** Problem to work on **
Of the records that follow, copy only the lines from the line containing "P 3.205 0 9.824" to the line containing "B 1.603 -0.924 20.926", both included, exactly as written.

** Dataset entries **
P 1.605 -0.926 22.913
P 4.808 -0.925 22.909
P 8.013 -0.925 22.909
P 0.001 1.852 22.913
P 3.211 1.853 22.917
P 6.411 1.85 22.909
P 1.604 4.625 22.909
P 4.808 4.626 22.91
P 8.011 4.625 22.913
P 0.001 7.395 22.917
P 3.206 7.401 22.909
B 4.805 -2.774 23.565
B 8.012 -2.774 23.562
B 0.001 0 23.561
B 3.207 0.001 23.563
B 6.41 0 23.56
B 1.605 2.776 23.562
B 4.811 2.777 23.565
B 8.013 2.774 23.562
B 0.001 5.547 23.564
B 3.206 5.551 23.56
B 6.409 5.551 23.563
B 1.604 8.324 23.563
P 4.807 -2.774 25.524
P 8.013 -2.775 25.523
P 0.001 0 25.522
P 3.206 0 25.523
P 6.411 0 25.521
P 1.604 2.776 25.522
P 4.81 2.776 25.524
P 8.013 2.775 25.523
P 0.001 5.549 25.523
P 3.206 5.551 25.521
P 6.41 5.551 25.523
P 1.604 8.326 25.523
B 8.013 -4.625 26.174
B 3.205 -1.85 26.176
B 6.41 -1.85 26.174
B 1.604 0.925 26.174
B 4.809 0.926 26.175
B 8.013 0.925 26.174
B 0.001 3.7 26.176
B 3.206 3.701 26.174
B 6.411 3.701 26.176
B 1.604 6.475 26.174
B 4.808 6.476 26.175
B 0.001 9.251 26.174
P 8.012 -4.625 28.159
P 6.41 -1.85 28.159
P 3.205 -1.85 28.159
P 1.603 0.925 28.159
P 4.808 0.925 28.159
P 8.013 0.925 28.159
P 0.001 3.7 28.159
P 3.206 3.7 28.159
P 6.411 3.701 28.159
P 1.603 6.476 28.159
P 4.808 6.476 28.159
P 0.001 9.251 28.159
B 4.808 -2.775 28.815
B 8.012 -2.775 28.815
B 0.001 0 28.814
B 3.206 0 28.815
B 6.41 0 28.815
B 1.604 2.775 28.815
B 4.808 2.776 28.815
B 8.013 2.775 28.815
B 0.001 5.55 28.815
B 3.206 5.551 28.815
B 6.41 5.551 28.815
B 1.603 8.326 28.815
P 4.807 -2.775 30.773
P 8.012 -2.775 30.773
P 0.001 0 30.773
P 3.205 0 30.773
P 6.41 0 30.773
P 1.603 2.775 30.773
P 4.808 2.775 30.773
P 8.012 2.775 30.773
P 0.001 5.55 30.773
P 3.205 5.551 30.773
P 6.41 5.551 30.773
P 1.603 8.326 30.773
B 6.41 -3.7 31.425
B 1.603 -0.925 31.424
B 4.808 -0.925 31.424
B 8.012 -0.925 31.424
B 0.001 1.85 31.424
B 3.206 1.85 31.425
B 6.41 1.85 31.425
B 1.603 4.625 31.424
B 4.808 4.626 31.424
B 8.012 4.626 31.424
B 0.001 7.401 31.425
B 3.205 7.401 31.425
P 6.409 -3.701 33.385
P 1.602 -0.925 33.385
P 4.807 -0.925 33.385
P 8.012 -0.925 33.385
P 0 1.85 33.385
P 3.205 1.85 33.385
P 6.41 1.85 33.385
P 1.603 4.625 33.385
P 4.807 4.625 33.385
P 8.012 4.625 33.385
P 0 7.401 33.385
P 3.205 7.401 33.385
B 8.012 -4.625 34.037
B 3.205 -1.85 34.037
B 6.41 -1.85 34.037
B 1.603 0.925 34.037
B 4.808 0.925 34.037
B 8.012 0.925 34.037
B 0.001 3.7 34.037
B 3.205 3.7 34.037
B 6.41 3.7 34.037
B 1.603 6.475 34.037
B 4.807 6.476 34.037
B 0 9.251 34.037
P 8.011 -4.626 35.997
P 3.204 -1.851 35.997
P 6.409 -1.851 35.997
P 1.602 0.925 35.997
P 4.807 0.925 35.997
P 8.012 0.925 35.997
P 0 3.7 35.997
P 3.205 3.7 35.997
P 6.409 3.7 35.997
P 1.602 6.475 35.997
P 4.807 6.475 35.997
P 0 9.251 35.997
B 4.807 -2.776 36.649
B 8.012 -2.776 36.649
B 0 0 36.649
B 3.205 0 36.649
B 6.409 0 36.649
B 1.602 2.775 36.649
B 4.807 2.775 36.649
B 8.012 2.775 36.649
B 0 5.55 36.649
B 3.205 5.55 36.649
B 6.409 5.55 36.649
B 1.602 8.326 36.649

A periodic cell with the fault and a point defect at one site (167 B, 168 P and 1 Si atoms, charge +1), relaxed in r2SCAN:
336
Lattice="9.6139 -5.5506 0 0 11.1011 0 0 0 36.678" pbc="T T T"
P 4.803 -2.774 1.947
P 6.409 0 1.948
P 4.809 2.777 1.947
P -0.001 5.547 1.947
P 3.204 5.551 1.948
P 8.003 -2.771 1.952
P 3.212 0.005 1.952
P 1.609 2.78 1.952
P 8.011 2.766 1.952
P 6.401 5.555 1.952
P 1.602 8.317 1.952
P -0.001 0 2.149
B 6.404 -3.698 2.606
B 1.633 -0.943 2.642
B 4.809 -0.926 2.606
B 8.011 -0.922 2.606
B 6.407 1.849 2.606
B -0.001 1.886 2.642
B 3.208 1.853 2.606
B 1.602 4.628 2.606
B 4.804 4.625 2.606
B 7.98 4.608 2.642
B -0.001 7.396 2.606
B 3.206 7.399 2.606
P 6.407 -3.699 4.571
P 1.617 -0.934 4.597
P 4.808 -0.926 4.572
P 8.01 -0.923 4.571
P 6.407 1.849 4.572
P -0.001 1.868 4.597
P 3.206 1.851 4.571
P 1.602 4.627 4.572
P 4.804 4.625 4.571
P 7.995 4.617 4.597
P -0.001 7.399 4.571
P 3.205 7.399 4.572
B 8.007 -4.623 5.228
B 3.215 -1.856 5.236
B 6.41 -1.85 5.223
B 1.605 0.927 5.228
B 4.806 0.924 5.223
B 8.01 0.926 5.223
B -0.001 3.713 5.236
B 3.203 3.701 5.223
B 6.398 3.694 5.236
B 1.603 6.476 5.223
B 4.806 6.475 5.223
B -0.001 9.247 5.228
P 8.009 -4.625 7.189
P 3.209 -1.853 7.193
P 6.409 -1.85 7.185
P 1.603 0.926 7.189
P 4.806 0.925 7.186
P 8.01 0.925 7.185
P -0.001 3.706 7.193
P 3.203 3.7 7.186
P 6.404 3.698 7.193
P 1.602 6.476 7.185
P 4.806 6.475 7.185
P -0.001 9.249 7.189
B 4.809 -2.777 7.842
B 8.011 -2.773 7.84
B -0.001 0 7.838
B 3.205 -0.001 7.84
B 6.409 0 7.838
B 1.602 2.777 7.84
B 4.803 2.774 7.842
B 8.01 2.775 7.84
B 6.407 5.55 7.84
B -0.001 5.554 7.842
B 3.204 5.551 7.838
B 1.603 8.325 7.84
P 4.808 -2.776 9.825
P 8.011 -2.775 9.824
P 0 0 9.823
P 3.205 0 9.824
P 6.409 0 9.823
P 1.602 2.776 9.824
P 4.805 2.775 9.825
P 8.011 2.775 9.824
P 0 5.552 9.825
P 3.204 5.551 9.823
P 6.408 5.551 9.824
P 1.602 8.326 9.824
B 8.011 -4.625 10.479
B 3.205 -1.85 10.48
B 6.409 -1.85 10.48
B 1.602 0.925 10.479
B 4.807 0.925 10.48
B 8.011 0.925 10.48
B -0.001 3.701 10.48
B 3.204 3.701 10.48
B 6.408 3.7 10.48
B 1.602 6.476 10.48
B 4.806 6.476 10.48
B -0.001 9.251 10.479
P 8.011 -4.625 12.438
P 3.205 -1.85 12.438
P 6.409 -1.849 12.439
P 1.602 0.926 12.438
P 4.807 0.925 12.439
P 8.011 0.925 12.439
P 0 3.701 12.438
P 3.204 3.701 12.439
P 6.409 3.701 12.438
P 1.602 6.476 12.439
P 4.807 6.476 12.439
P 0 9.251 12.438
B 6.409 -3.7 13.089
B 1.602 -0.925 13.089
B 4.807 -0.925 13.089
B 8.011 -0.925 13.089
B 0 1.851 13.089
B 3.204 1.851 13.089
B 6.409 1.851 13.089
B 1.602 4.626 13.089
B 4.807 4.626 13.089
B 8.011 4.626 13.089
B 0 7.401 13.089
B 3.204 7.401 13.089
P 6.409 -3.7 15.05
P 1.602 -0.924 15.05
P 4.807 -0.924 15.05
P 8.012 -0.925 15.05
P 0 1.851 15.05
P 3.205 1.851 15.05
P 6.409 1.851 15.05
P 1.602 4.626 15.05
P 4.807 4.626 15.05
P 8.012 4.626 15.05
P 0 7.401 15.05
P 3.205 7.401 15.05
B 4.807 -2.775 15.701
B 8.012 -2.775 15.701
B 0 0.001 15.701
B 3.205 0.001 15.701
B 6.409 0.001 15.701
B 1.602 2.776 15.701
B 4.807 2.776 15.701
B 8.012 2.776 15.701
B 0 5.551 15.701
B 3.205 5.551 15.701
B 6.409 5.551 15.701
B 1.602 8.327 15.701
P 4.807 -2.774 17.662
P 8.012 -2.775 17.662
P 0 0.001 17.662
P 3.205 0.001 17.662
P 6.41 0.001 17.662
P 1.603 2.776 17.662
P 4.807 2.776 17.662
P 8.012 2.776 17.662
P 0 5.551 17.662
P 3.205 5.551 17.662
P 6.41 5.551 17.662
P 1.603 8.327 17.662
B 8.012 -4.625 18.313
B 3.205 -1.849 18.313
B 6.41 -1.849 18.313
B 1.603 0.926 18.313
B 4.807 0.926 18.313
B 8.012 0.926 18.313
B 0 3.701 18.313
B 3.205 3.701 18.313
B 6.41 3.701 18.313
B 1.603 6.476 18.313
B 4.807 6.476 18.314
B 0 9.252 18.313
P 8.012 -4.625 20.274
P 3.205 -1.849 20.274
P 6.41 -1.849 20.274
P 1.603 0.926 20.274
P 4.808 0.926 20.274
P 8.012 0.926 20.274
P 0.001 3.701 20.274
P 3.205 3.701 20.274
P 6.41 3.701 20.274
P 1.603 6.476 20.274
P 4.807 6.476 20.274
P 0.001 9.252 20.274
B 6.41 -3.7 20.926
B 1.603 -0.924 20.926
B 4.807 -0.924 20.926
B 8.012 -0.924 20.926
B 0 1.851 20.926
B 3.205 1.851 20.926
B 6.41 1.851 20.926
B 1.603 4.626 20.926
B 4.807 4.626 20.926
B 8.012 4.626 20.926
B 0.001 7.401 20.926
B 3.205 7.402 20.926
P 6.41 -3.699 22.886
P 1.603 -0.924 22.886
P 4.808 -0.924 22.886
P 8.012 -0.924 22.886
P 0.001 1.851 22.886
P 3.205 1.851 22.886
P 6.41 1.851 22.886
P 1.603 4.626 22.886
P 4.808 4.626 22.886
P 8.012 4.626 22.886
P 0.001 7.401 22.886
P 3.205 7.402 22.886
B 4.807 -2.775 23.539
B 8.012 -2.775 23.538
B 0 0.001 23.539
B 3.205 0.001 23.538
B 6.41 0.001 23.538
B 1.603 2.776 23.538
B 4.807 2.776 23.539
B 8.012 2.776 23.538
B 0.001 5.551 23.539
B 3.205 5.551 23.538
B 6.41 5.552 23.538
B 1.603 8.327 23.538
P 4.807 -2.775 25.497
P 8.012 -2.775 25.497
P 0 0.001 25.498
P 3.205 0.001 25.497
P 6.41 0.001 25.497
P 1.603 2.776 25.497
P 4.807 2.776 25.497
P 8.012 2.776 25.497
P 0 5.551 25.497
P 3.205 5.551 25.497
P 6.41 5.552 25.497
P 1.602 8.326 25.497
B 8.012 -4.625 26.152
B 3.204 -1.849 26.15
B 6.41 -1.849 26.152
B 1.602 0.926 26.152
B 4.807 0.926 26.152
B 8.012 0.926 26.152
B 0 3.7 26.15
B 3.205 3.701 26.152
B 6.41 3.701 26.15
B 1.603 6.476 26.152
B 4.807 6.476 26.152
B 0 9.252 26.152
P 8.011 -4.625 28.136
P 3.204 -1.849 28.133
P 6.408 -1.849 28.135
P 1.602 0.926 28.136
P 4.807 0.926 28.135
P 8.011 0.925 28.135
P 0 3.7 28.133
P 3.205 3.701 28.135
P 6.41 3.701 28.133
P 1.602 6.475 28.135
P 4.806 6.476 28.135
P 0 9.251 28.136
B 4.804 -2.773 28.791
B 8.012 -2.775 28.793
B 0 0 28.795
B 3.205 0 28.793
B 6.409 0 28.795
B 1.602 2.776 28.793
B 4.81 2.777 28.791
B 8.011 2.776 28.793
B 0 5.548 28.791
B 3.205 5.551 28.795
B 6.409 5.551 28.793
B 1.603 8.326 28.793
P 4.801 -2.772 30.746
P 4.812 2.779 30.746
P 0 5.545 30.746
P 8.009 -2.774 30.75
P 0 0 30.754
P 3.206 0.001 30.75
P 6.409 0 30.753
P 1.604 2.777 30.75
P 8.011 2.774 30.75
P 3.204 5.551 30.753
P 6.407 5.552 30.75
P 1.602 8.324 30.75
B 6.401 -3.695 31.394
B 1.603 -0.925 31.405
B 4.806 -0.924 31.407
B 8.011 -0.926 31.407
B 0 1.852 31.405
B 3.212 1.855 31.394
B 6.41 1.85 31.407
B 1.602 4.625 31.407
B 4.807 4.627 31.407
B 8.01 4.625 31.405
B 0 7.392 31.394
B 3.203 7.401 31.407
P 6.39 -3.69 33.346
P 3.222 1.861 33.346
P -0.001 7.38 33.346
P 1.609 -0.929 33.366
P 4.806 -0.922 33.369
P 8.009 -0.926 33.369
P 6.411 1.849 33.369
P -0.001 1.859 33.366
P 1.604 4.624 33.369
P 4.807 4.628 33.369
P 8.004 4.621 33.366
P 3.202 7.4 33.37
B 7.99 -4.613 33.986
B 3.208 -1.852 34.029
B 6.406 -1.847 34.028
B 1.623 0.937 33.986
B 4.811 0.926 34.028
B 8.01 0.921 34.028
B -0.001 3.704 34.029
B 3.207 3.704 34.028
B 6.405 3.699 34.029
B 1.603 6.471 34.028
B 4.802 6.477 34.028
B -0.001 9.227 33.986
P 7.848 -4.532 35.93
P 1.764 1.019 35.93
P -0.001 9.064 35.93
P 3.208 -1.853 35.992
P 6.391 -1.83 35.996
P 4.833 0.931 35.996
P 8.002 0.899 35.996
P -0.001 3.705 35.992
P 3.222 3.721 35.996
P 6.405 3.698 35.992
P 1.61 6.45 35.996
P 4.78 6.481 35.996
Si 9.613 -5.55 36.66
B 4.804 -2.774 36.66
B 7.99 -2.731 36.661
B 3.252 -0.004 36.661
B 6.409 0 36.66
B 7.983 2.736 36.661
B 1.622 2.819 36.661
B 4.809 2.777 36.66
B -0.001 5.548 36.66
B 6.36 5.546 36.661
B 3.204 5.551 36.66
B 1.629 8.286 36.661
Ru 10.33 3.105 15.607
Ru 2.513 -0.327 16.122
Ru 7.197 -0.327 16.122
Ru 11.88 -0.327 16.122
Ru 5.647 -3.752 16.641
Ru 3.305 2.131 16.641
Ru 7.989 2.132 16.642
Ru 4.848 -1.286 17.171
Ru 9.532 -1.286 17.171
Ru 7.19 4.598 17.17
Ru 4.513 -1.283 21.235
Ru 9.198 -1.284 21.234
Ru 6.856 4.599 21.236
Ru 8.396 -3.751 21.764
Ru 6.054 2.132 21.764
Ru 10.739 2.133 21.766
Ru 2.165 -0.326 22.286
Ru 6.849 -0.325 22.285
Ru 11.533 -0.325 22.285
Ru 6.061 -2.778 22.797
Ru 3.719 3.106 22.799
Ru 8.402 3.105 22.798
Ru 6.857 -5.275 23.284
Ru 4.514 0.611 23.283
Ru 9.198 0.611 23.285
Ru 3.724 -1.868 23.748
Ru 8.408 -1.867 23.747
Ru 6.066 4.017 23.748
Ru 2.161 1.551 24.239
Ru 6.844 1.551 24.239
Ru 11.527 1.552 24.238
Ru 1.386 -0.917 24.734
Ru 6.069 -0.916 24.73
Ru 10.752 -0.918 24.73
Ru 6.853 -3.392 25.217
Ru 4.511 2.492 25.221
Ru 9.192 2.492 25.219
Ru 3.724 0.008 25.718
Ru 8.408 0.007 25.716
Ru 13.091 0.003 25.712
Ru 4.508 -2.476 26.216
Ru 9.194 -2.477 26.216
Ru 6.85 3.404 26.214
Ru 1.385 0.931 26.691
Ru 6.067 0.936 26.69
Ru 10.746 0.934 26.689
Ru 2.163 -1.536 27.175
Ru 6.844 -1.537 27.172
Ru 11.526 -1.533 27.175
Ru 6.076 -4.012 27.666
Ru 3.733 1.88 27.684
Ru 8.416 1.877 27.68
Ru 4.491 -0.587 28.158
Ru 9.193 -0.592 28.18
Ru 6.851 5.29 28.169
Ru 3.721 -3.082 28.667
Ru 8.394 -3.063 28.658
Ru 6.06 2.809 28.676
Ru 2.158 0.316 29.134
Ru 6.868 0.334 29.132
Ru 11.556 0.318 29.102
Ru 6.11 -2.132 29.59
Ru 10.763 -2.136 29.673
Ru 8.423 3.734 29.656
Ru 6.813 -4.611 30.133
Ru 4.478 1.283 30.135
Ru 9.174 1.28 30.138
Ru 3.69 -1.192 30.578
Ru 8.433 -1.178 30.564
Ru 6.063 4.698 30.559
Ru 9.16 -3.701 30.973
Ru 6.835 2.159 30.99
Ru 4.527 -3.655 31.073
Ru 5.994 -0.377 31.427
Ru 1.346 -0.274 31.431
Ru 10.804 -0.212 31.411
O 4.811 -1.972 32.088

** Output of the exercise **
P 3.205 0 9.824
P 6.409 0 9.823
P 1.602 2.776 9.824
P 4.805 2.775 9.825
P 8.011 2.775 9.824
P 0 5.552 9.825
P 3.204 5.551 9.823
P 6.408 5.551 9.824
P 1.602 8.326 9.824
B 8.011 -4.625 10.479
B 3.205 -1.85 10.48
B 6.409 -1.85 10.48
B 1.602 0.925 10.479
B 4.807 0.925 10.48
B 8.011 0.925 10.48
B -0.001 3.701 10.48
B 3.204 3.701 10.48
B 6.408 3.7 10.48
B 1.602 6.476 10.48
B 4.806 6.476 10.48
B -0.001 9.251 10.479
P 8.011 -4.625 12.438
P 3.205 -1.85 12.438
P 6.409 -1.849 12.439
P 1.602 0.926 12.438
P 4.807 0.925 12.439
P 8.011 0.925 12.439
P 0 3.701 12.438
P 3.204 3.701 12.439
P 6.409 3.701 12.438
P 1.602 6.476 12.439
P 4.807 6.476 12.439
P 0 9.251 12.438
B 6.409 -3.7 13.089
B 1.602 -0.925 13.089
B 4.807 -0.925 13.089
B 8.011 -0.925 13.089
B 0 1.851 13.089
B 3.204 1.851 13.089
B 6.409 1.851 13.089
B 1.602 4.626 13.089
B 4.807 4.626 13.089
B 8.011 4.626 13.089
B 0 7.401 13.089
B 3.204 7.401 13.089
P 6.409 -3.7 15.05
P 1.602 -0.924 15.05
P 4.807 -0.924 15.05
P 8.012 -0.925 15.05
P 0 1.851 15.05
P 3.205 1.851 15.05
P 6.409 1.851 15.05
P 1.602 4.626 15.05
P 4.807 4.626 15.05
P 8.012 4.626 15.05
P 0 7.401 15.05
P 3.205 7.401 15.05
B 4.807 -2.775 15.701
B 8.012 -2.775 15.701
B 0 0.001 15.701
B 3.205 0.001 15.701
B 6.409 0.001 15.701
B 1.602 2.776 15.701
B 4.807 2.776 15.701
B 8.012 2.776 15.701
B 0 5.551 15.701
B 3.205 5.551 15.701
B 6.409 5.551 15.701
B 1.602 8.327 15.701
P 4.807 -2.774 17.662
P 8.012 -2.775 17.662
P 0 0.001 17.662
P 3.205 0.001 17.662
P 6.41 0.001 17.662
P 1.603 2.776 17.662
P 4.807 2.776 17.662
P 8.012 2.776 17.662
P 0 5.551 17.662
P 3.205 5.551 17.662
P 6.41 5.551 17.662
P 1.603 8.327 17.662
B 8.012 -4.625 18.313
B 3.205 -1.849 18.313
B 6.41 -1.849 18.313
B 1.603 0.926 18.313
B 4.807 0.926 18.313
B 8.012 0.926 18.313
B 0 3.701 18.313
B 3.205 3.701 18.313
B 6.41 3.701 18.313
B 1.603 6.476 18.313
B 4.807 6.476 18.314
B 0 9.252 18.313
P 8.012 -4.625 20.274
P 3.205 -1.849 20.274
P 6.41 -1.849 20.274
P 1.603 0.926 20.274
P 4.808 0.926 20.274
P 8.012 0.926 20.274
P 0.001 3.701 20.274
P 3.205 3.701 20.274
P 6.41 3.701 20.274
P 1.603 6.476 20.274
P 4.807 6.476 20.274
P 0.001 9.252 20.274
B 6.41 -3.7 20.926
B 1.603 -0.924 20.926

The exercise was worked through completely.